Each record is to be given again precisely as written.

Saved entries:

#####

{"compound": "wurtzite cadmium(II) selenide", "system": "Al_{Cd}", "method": "DD-RSH-CAM + a hydrogenic model with r²SCAN's band mass", "remark": "spin-orbit coupling matters here, and is left out; this method missed its lab check", "(+1/0) donor level above the valence band [eV]": 2.09, "(+1/0) donor level below the conduction band [eV]": 0.02}
{"compound": "Bi on W's site in free-standing monolayer 2H-WS2", "method": "r²SCAN+rVV10", "remark": "such values missed their lab check", "(−1/−2) double acceptor level above the valence band [eV]": 2.32, "(−1/−2) double acceptor level below the conduction band [eV]": -0.35, "defect level ε(-1/-2) with respect to the vacuum level [eV]": -3.63}
{"compound": "free-standing 2H-MoSe2 monolayer with an adsorbed Si atom", "method": "rev-vdW-DF2", "remark": "such values missed their lab check", "(+2/+1) double donor level above the valence band [eV]": 0.03, "(+2/+1) double donor level below the conduction band [eV]": 1.46, "defect level ε(+2/+1) with respect to the vacuum level [eV]": -5.50}
{"compound": "4H-SiC", "space_group": "P63mc", "system": "Sc on C's site, on the 2b site with 4 Si neighbours at a mean 1.88 Å", "method": "HSE06", "remark": "less sure for a partly filled d or f shell; a lower state may be missing; a charge may not be stable; the host's gap may be too narrow; not checked against measurements", "(+1/0) donor level above the valence band [eV]": 2.75, "(+1/0) donor level below the conduction band [eV]": 0.39, "(0/−1) acceptor level above the valence band [eV]": 2.94, "(0/−1) acceptor level below the conduction band [eV]": 0.20, "experiment": "SiC (6H, P63mc): defect level above the valence band = 0.24 eV (for Sc, acceptor, thermal ionisation), defect level above the valence band = 0.24 eV (for Sc, acceptor, first of two levels, thermal ionisation energy)"}
{"compound": "tetragonal hafnium(IV) oxide", "system": "Sn_{Hf}", "method": "HSE06", "remark": "the host's gap may be too narrow", "(0/−2) transition level above the valence band [eV]": 4.41, "(0/−2) transition level below the conduction band [eV]": 1.90}
{"compound": "2H-tungsten(IV) selenide", "system": "Sc_{W}", "method": "r²SCAN+rVV10 with HSE06 band edges", "remark": "less sure for a partly filled d or f shell; this method missed its lab check", "(0/−1) acceptor level above the valence band [eV]": 0.44, "(0/−1) acceptor level below the conduction band [eV]": 1.06, "(−1/−2) double acceptor level above the valence band [eV]": 0.85, "(−1/−2) double acceptor level below the conduction band [eV]": 0.65}
{"compound": "monoclinic ZrO2", "space_group": "P21/c", "system": "S on O's site, on the 4e site with 3 Zr + 1 O neighbours at a mean 2.21 Å", "method": "DD-RSH-CAM", "(+4/+2) transition level above the valence band [eV]": 2.28, "(+4/+2) transition level below the conduction band [eV]": 4.01, "(+2/0) transition level above the valence band [eV]": 2.86, "(+2/0) transition level below the conduction band [eV]": 3.43, "(0/−2) transition level above the valence band [eV]": 5.90, "(0/−2) transition level below the conduction band [eV]": 0.38}
{"compound": "extra Au atom on the surface of free-standing pentagonal monolayer PdS2", "method": "r²SCAN+rVV10 with spin–orbit coupling", "remark": "such values missed their lab check", "(+1/0) donor level above the valence band [eV]": -0.22, "(+1/0) donor level below the conduction band [eV]": 1.64, "defect level ε(+1/0) with respect to the vacuum level [eV]": -5.97, "(0/−1) acceptor level above the valence band [eV]": 1.06, "(0/−1) acceptor level below the conduction band [eV]": 0.35, "defect level ε(0/-1) with respect to the vacuum level [eV]": -4.68}
{"compound": "α-aluminum(III) oxide", "system": "Ge_{Al}-Va_{O}, in its lowest form at each charge", "method": "DD-r²SCAN", "remark": "not checked against measurements", "(0/−1) acceptor level above the valence band [eV]": 7.45, "∂(ε(0/-1) − E_VBM)/∂P [meV/GPa]": 25, "rate of change with pressure of EC − ET for the (0/-1) level [meV/GPa]": 26}
{"compound": "cubic boron monophosphide", "system": "H_{P}", "method": "DD-RSH-CAM", "remark": "a charge may not be stable", "(+2/+1) double donor level above the valence band [eV]": 0.06, "(+2/+1) double donor level below the conduction band [eV]": 1.89}
{"compound": "α-germanium(II) telluride", "space_group": "R3m, #160", "system": "Al_{Ge}", "method": "HSE06", "remark": "spin-orbit coupling matters here, and is left out; a charge may not be stable; this method missed its lab check", "(+1/0) donor level above the valence band [eV]": 0.24, "(+1/0) donor level below the conduction band [eV]": 0.49, "(0/−1) acceptor level above the valence band [eV]": 0.38, "(0/−1) acceptor level below the conduction band [eV]": 0.35}
{"compound": "indium gallium zinc oxide", "space_group": "P2/m, #10", "system": "Va_{O}, with its cations ordered, on the O site with 1 Ga + 3 In neighbours at a mean 2.15 Å, net spin 0 μB at charge +2 and 1 μB at charge +1, in a metastable form at charge +1", "method": "r²SCAN", "remark": "one charge is never the lowest (negative U); one charge would lose its carrier to a band; this method missed its lab check", "(+2/+1) double donor level above the valence band [eV]": 1.80, "(+2/+1) double donor level below the conduction band [eV]": -0.01}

#####

(Output of the exercise)
{"compound": "wurtzite cadmium(II) selenide", "system": "Al_{Cd}", "method": "DD-RSH-CAM + a hydrogenic model with r²SCAN's band mass", "remark": "spin-orbit coupling matters here, and is left out; this method missed its lab check", "(+1/0) donor level above the valence band [eV]": 2.09, "(+1/0) donor level below the conduction band [eV]": 0.02}
{"compound": "Bi on W's site in free-standing monolayer 2H-WS2", "method": "r²SCAN+rVV10", "remark": "such values missed their lab check", "(−1/−2) double acceptor level above the valence band [eV]": 2.32, "(−1/−2) double acceptor level below the conduction band [eV]": -0.35, "defect level ε(-1/-2) with respect to the vacuum level [eV]": -3.63}
{"compound": "free-standing 2H-MoSe2 monolayer with an adsorbed Si atom", "method": "rev-vdW-DF2", "remark": "such values missed their lab check", "(+2/+1) double donor level above the valence band [eV]": 0.03, "(+2/+1) double donor level below the conduction band [eV]": 1.46, "defect level ε(+2/+1) with respect to the vacuum level [eV]": -5.50}
{"compound": "4H-SiC", "space_group": "P63mc", "system": "Sc on C's site, on the 2b site with 4 Si neighbours at a mean 1.88 Å", "method": "HSE06", "remark": "less sure for a partly filled d or f shell; a lower state may be missing; a charge may not be stable; the host's gap may be too narrow; not checked against measurements", "(+1/0) donor level above the valence band [eV]": 2.75, "(+1/0) donor level below the conduction band [eV]": 0.39, "(0/−1) acceptor level above the valence band [eV]": 2.94, "(0/−1) acceptor level below the conduction band [eV]": 0.20, "experiment": "SiC (6H, P63mc): defect level above the valence band = 0.24 eV (for Sc, acceptor, thermal ionisation), defect level above the valence band = 0.24 eV (for Sc, acceptor, first of two levels, thermal ionisation energy)"}
{"compound": "tetragonal hafnium(IV) oxide", "system": "Sn_{Hf}", "method": "HSE06", "remark": "the host's gap may be too narrow", "(0/−2) transition level above the valence band [eV]": 4.41, "(0/−2) transition level below the conduction band [eV]": 1.90}
{"compound": "2H-tungsten(IV) selenide", "system": "Sc_{W}", "method": "r²SCAN+rVV10 with HSE06 band edges", "remark": "less sure for a partly filled d or f shell; this method missed its lab check", "(0/−1) acceptor level above the valence band [eV]": 0.44, "(0/−1) acceptor level below the conduction band [eV]": 1.06, "(−1/−2) double acceptor level above the valence band [eV]": 0.85, "(−1/−2) double acceptor level below the conduction band [eV]": 0.65}
{"compound": "monoclinic ZrO2", "space_group": "P21/c", "system": "S on O's site, on the 4e site with 3 Zr + 1 O neighbours at a mean 2.21 Å", "method": "DD-RSH-CAM", "(+4/+2) transition level above the valence band [eV]": 2.28, "(+4/+2) transition level below the conduction band [eV]": 4.01, "(+2/0) transition level above the valence band [eV]": 2.86, "(+2/0) transition level below the conduction band [eV]": 3.43, "(0/−2) transition level above the valence band [eV]": 5.90, "(0/−2) transition level below the conduction band [eV]": 0.38}
{"compound": "extra Au atom on the surface of free-standing pentagonal monolayer PdS2", "method": "r²SCAN+rVV10 with spin–orbit coupling", "remark": "such values missed their lab check", "(+1/0) donor level above the valence band [eV]": -0.22, "(+1/0) donor level below the conduction band [eV]": 1.64, "defect level ε(+1/0) with respect to the vacuum level [eV]": -5.97, "(0/−1) acceptor level above the valence band [eV]": 1.06, "(0/−1) acceptor level below the conduction band [eV]": 0.35, "defect level ε(0/-1) with respect to the vacuum level [eV]": -4.68}
{"compound": "α-aluminum(III) oxide", "system": "Ge_{Al}-Va_{O}, in its lowest form at each charge", "method": "DD-r²SCAN", "remark": "not checked against measurements", "(0/−1) acceptor level above the valence band [eV]": 7.45, "∂(ε(0/-1) − E_VBM)/∂P [meV/GPa]": 25, "rate of change with pressure of EC − ET for the (0/-1) level [meV/GPa]": 26}
{"compound": "cubic boron monophosphide", "system": "H_{P}", "method": "DD-RSH-CAM", "remark": "a charge may not be stable", "(+2/+1) double donor level above the valence band [eV]": 0.06, "(+2/+1) double donor level below the conduction band [eV]": 1.89}
{"compound": "α-germanium(II) telluride", "space_group": "R3m, #160", "system": "Al_{Ge}", "method": "HSE06", "remark": "spin-orbit coupling matters here, and is left out; a charge may not be stable; this method missed its lab check", "(+1/0) donor level above the valence band [eV]": 0.24, "(+1/0) donor level below the conduction band [eV]": 0.49, "(0/−1) acceptor level above the valence band [eV]": 0.38, "(0/−1) acceptor level below the conduction band [eV]": 0.35}
{"compound": "indium gallium zinc oxide", "space_group": "P2/m, #10", "system": "Va_{O}, with its cations ordered, on the O site with 1 Ga + 3 In neighbours at a mean 2.15 Å, net spin 0 μB at charge +2 and 1 μB at charge +1, in a metastable form at charge +1", "method": "r²SCAN", "remark": "one charge is never the lowest (negative U); one charge would lose its carrier to a band; this method missed its lab check", "(+2/+1) double donor level above the valence band [eV]": 1.80, "(+2/+1) double donor level below the conduction band [eV]": -0.01}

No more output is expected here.